Exercise =>
From the entries below, copy every line that has the word "materials".
************
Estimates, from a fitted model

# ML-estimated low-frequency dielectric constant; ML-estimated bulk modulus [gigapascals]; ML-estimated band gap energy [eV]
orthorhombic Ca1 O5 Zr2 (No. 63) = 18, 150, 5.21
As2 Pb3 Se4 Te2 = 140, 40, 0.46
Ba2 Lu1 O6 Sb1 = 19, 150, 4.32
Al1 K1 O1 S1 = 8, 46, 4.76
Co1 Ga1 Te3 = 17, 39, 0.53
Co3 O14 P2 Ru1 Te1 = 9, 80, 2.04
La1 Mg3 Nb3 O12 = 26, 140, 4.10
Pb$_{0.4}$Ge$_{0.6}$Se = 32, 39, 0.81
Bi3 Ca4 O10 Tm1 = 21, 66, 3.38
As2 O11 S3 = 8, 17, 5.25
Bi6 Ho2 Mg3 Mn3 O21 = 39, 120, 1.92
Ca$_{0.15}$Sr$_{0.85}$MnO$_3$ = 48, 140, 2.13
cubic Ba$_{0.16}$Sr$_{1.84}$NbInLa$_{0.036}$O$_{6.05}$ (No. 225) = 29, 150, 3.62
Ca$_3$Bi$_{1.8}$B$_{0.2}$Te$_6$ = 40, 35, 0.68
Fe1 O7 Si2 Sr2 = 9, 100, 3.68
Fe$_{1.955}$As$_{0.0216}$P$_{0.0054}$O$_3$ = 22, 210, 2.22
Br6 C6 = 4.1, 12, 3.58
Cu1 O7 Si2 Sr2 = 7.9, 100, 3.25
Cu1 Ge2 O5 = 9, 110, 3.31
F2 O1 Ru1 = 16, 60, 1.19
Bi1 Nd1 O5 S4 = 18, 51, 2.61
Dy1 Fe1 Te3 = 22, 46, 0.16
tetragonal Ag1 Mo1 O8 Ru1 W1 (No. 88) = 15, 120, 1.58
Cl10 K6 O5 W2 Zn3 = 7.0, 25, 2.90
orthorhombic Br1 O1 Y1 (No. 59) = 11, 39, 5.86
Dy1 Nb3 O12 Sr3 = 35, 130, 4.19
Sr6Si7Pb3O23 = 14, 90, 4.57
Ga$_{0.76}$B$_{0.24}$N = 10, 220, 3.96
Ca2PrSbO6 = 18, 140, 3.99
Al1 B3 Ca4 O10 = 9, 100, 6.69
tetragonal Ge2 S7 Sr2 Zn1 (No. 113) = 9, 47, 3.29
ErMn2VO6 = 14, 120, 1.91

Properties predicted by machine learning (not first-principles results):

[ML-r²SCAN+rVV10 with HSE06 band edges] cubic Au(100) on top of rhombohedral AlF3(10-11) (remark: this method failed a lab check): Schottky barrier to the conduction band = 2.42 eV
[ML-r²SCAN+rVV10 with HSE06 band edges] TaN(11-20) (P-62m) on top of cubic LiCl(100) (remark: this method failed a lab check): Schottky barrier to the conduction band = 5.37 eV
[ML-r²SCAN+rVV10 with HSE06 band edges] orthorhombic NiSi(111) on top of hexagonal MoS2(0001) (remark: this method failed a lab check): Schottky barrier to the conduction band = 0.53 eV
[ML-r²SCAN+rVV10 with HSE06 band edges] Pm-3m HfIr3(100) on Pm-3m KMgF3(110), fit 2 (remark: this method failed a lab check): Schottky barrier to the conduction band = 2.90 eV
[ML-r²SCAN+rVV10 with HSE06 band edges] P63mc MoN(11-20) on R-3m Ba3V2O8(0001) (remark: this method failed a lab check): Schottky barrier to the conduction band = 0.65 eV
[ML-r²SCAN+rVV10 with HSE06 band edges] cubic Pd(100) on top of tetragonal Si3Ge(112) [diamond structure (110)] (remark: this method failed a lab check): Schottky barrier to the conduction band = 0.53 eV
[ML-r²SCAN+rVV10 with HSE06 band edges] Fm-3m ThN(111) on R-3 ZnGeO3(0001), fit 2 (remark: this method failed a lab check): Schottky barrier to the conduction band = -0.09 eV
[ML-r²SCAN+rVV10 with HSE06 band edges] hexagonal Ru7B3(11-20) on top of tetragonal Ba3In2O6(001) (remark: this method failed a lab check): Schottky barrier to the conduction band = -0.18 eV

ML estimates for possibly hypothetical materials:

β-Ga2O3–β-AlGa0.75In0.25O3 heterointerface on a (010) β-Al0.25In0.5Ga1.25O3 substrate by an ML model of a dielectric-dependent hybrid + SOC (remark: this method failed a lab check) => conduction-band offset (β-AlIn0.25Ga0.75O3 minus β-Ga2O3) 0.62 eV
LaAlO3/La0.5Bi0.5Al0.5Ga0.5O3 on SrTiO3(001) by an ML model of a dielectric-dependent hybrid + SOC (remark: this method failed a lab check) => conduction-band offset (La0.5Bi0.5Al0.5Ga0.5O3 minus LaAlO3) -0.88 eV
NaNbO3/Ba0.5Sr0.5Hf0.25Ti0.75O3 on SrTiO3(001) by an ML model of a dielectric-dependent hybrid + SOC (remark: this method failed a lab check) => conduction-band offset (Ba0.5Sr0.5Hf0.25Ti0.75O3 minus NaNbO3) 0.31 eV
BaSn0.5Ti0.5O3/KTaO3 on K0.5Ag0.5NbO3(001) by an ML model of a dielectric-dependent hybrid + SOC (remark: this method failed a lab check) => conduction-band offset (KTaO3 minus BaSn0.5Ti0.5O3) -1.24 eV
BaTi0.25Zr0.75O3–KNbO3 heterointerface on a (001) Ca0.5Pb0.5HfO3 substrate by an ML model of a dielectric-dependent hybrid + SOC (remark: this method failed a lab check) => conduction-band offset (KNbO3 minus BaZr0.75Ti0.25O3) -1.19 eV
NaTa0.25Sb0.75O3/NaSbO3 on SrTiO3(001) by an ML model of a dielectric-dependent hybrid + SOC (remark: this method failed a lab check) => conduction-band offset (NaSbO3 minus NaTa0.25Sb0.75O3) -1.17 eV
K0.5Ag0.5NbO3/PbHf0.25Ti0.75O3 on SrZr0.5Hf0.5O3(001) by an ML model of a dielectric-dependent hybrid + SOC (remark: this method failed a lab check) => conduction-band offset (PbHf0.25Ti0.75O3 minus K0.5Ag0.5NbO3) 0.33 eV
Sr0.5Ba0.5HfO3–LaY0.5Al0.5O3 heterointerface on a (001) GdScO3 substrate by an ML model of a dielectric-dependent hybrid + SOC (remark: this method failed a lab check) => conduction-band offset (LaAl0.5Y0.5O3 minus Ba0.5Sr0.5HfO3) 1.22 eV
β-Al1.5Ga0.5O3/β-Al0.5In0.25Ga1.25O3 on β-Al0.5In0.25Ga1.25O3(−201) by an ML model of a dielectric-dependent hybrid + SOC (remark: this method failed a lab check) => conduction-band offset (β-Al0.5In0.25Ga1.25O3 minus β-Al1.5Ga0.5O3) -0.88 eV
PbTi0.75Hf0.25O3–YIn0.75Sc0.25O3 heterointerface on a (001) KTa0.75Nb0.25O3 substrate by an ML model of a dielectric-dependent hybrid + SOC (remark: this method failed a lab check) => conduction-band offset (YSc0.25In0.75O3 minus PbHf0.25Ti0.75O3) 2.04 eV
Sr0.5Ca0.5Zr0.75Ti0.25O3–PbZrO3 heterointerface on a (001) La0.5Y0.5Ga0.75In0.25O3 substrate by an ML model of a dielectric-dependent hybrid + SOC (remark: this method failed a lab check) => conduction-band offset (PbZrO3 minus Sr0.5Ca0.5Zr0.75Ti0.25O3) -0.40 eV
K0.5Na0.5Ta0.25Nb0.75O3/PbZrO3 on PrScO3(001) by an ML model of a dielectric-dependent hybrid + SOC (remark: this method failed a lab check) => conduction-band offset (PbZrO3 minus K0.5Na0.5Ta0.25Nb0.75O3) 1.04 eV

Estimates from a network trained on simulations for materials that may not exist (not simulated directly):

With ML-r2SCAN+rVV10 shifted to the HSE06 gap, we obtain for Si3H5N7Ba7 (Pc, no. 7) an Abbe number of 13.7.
************
Task response =>
ML estimates for possibly hypothetical materials:
Estimates from a network trained on simulations for materials that may not exist (not simulated directly):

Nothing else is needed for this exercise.